Output the line that contains "energy 0.8 J/m²" and every line after it to the end of the entries, with nothing added or left out.

** Opening Data for the task block **

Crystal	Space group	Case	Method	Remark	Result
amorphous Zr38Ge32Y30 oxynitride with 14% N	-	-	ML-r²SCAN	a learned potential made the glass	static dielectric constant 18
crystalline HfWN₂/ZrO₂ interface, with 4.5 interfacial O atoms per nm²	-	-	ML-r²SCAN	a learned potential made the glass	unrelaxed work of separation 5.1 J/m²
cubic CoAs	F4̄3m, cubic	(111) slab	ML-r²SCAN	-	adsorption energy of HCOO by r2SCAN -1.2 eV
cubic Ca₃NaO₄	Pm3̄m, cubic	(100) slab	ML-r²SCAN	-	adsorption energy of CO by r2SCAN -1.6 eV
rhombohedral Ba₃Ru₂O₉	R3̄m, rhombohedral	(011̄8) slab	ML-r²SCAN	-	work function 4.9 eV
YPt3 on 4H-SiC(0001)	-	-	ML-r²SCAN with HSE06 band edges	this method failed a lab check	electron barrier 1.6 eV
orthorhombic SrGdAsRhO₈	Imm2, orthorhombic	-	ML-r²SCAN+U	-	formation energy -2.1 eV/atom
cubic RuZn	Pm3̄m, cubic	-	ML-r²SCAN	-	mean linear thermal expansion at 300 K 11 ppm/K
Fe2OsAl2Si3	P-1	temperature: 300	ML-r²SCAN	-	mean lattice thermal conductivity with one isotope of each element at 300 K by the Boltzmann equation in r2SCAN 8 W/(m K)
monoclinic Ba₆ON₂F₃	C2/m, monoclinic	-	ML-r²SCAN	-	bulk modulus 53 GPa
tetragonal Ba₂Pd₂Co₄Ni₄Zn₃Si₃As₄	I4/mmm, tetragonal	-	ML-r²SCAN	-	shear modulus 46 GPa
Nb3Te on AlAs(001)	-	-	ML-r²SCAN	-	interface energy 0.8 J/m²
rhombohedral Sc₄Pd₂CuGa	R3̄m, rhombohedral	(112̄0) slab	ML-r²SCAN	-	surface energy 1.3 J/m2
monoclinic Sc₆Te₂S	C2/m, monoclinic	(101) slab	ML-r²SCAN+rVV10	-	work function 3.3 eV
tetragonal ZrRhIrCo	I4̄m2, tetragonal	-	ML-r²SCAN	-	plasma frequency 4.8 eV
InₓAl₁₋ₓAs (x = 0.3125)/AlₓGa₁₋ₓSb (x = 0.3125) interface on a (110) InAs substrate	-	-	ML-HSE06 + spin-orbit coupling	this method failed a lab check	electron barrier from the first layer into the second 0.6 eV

** Closing Data for the task block **

Exercise response >>
Nb3Te on AlAs(001)	-	-	ML-r²SCAN	-	interface energy 0.8 J/m²
rhombohedral Sc₄Pd₂CuGa	R3̄m, rhombohedral	(112̄0) slab	ML-r²SCAN	-	surface energy 1.3 J/m2
monoclinic Sc₆Te₂S	C2/m, monoclinic	(101) slab	ML-r²SCAN+rVV10	-	work function 3.3 eV
tetragonal ZrRhIrCo	I4̄m2, tetragonal	-	ML-r²SCAN	-	plasma frequency 4.8 eV
InₓAl₁₋ₓAs (x = 0.3125)/AlₓGa₁₋ₓSb (x = 0.3125) interface on a (110) InAs substrate	-	-	ML-HSE06 + spin-orbit coupling	this method failed a lab check	electron barrier from the first layer into the second 0.6 eV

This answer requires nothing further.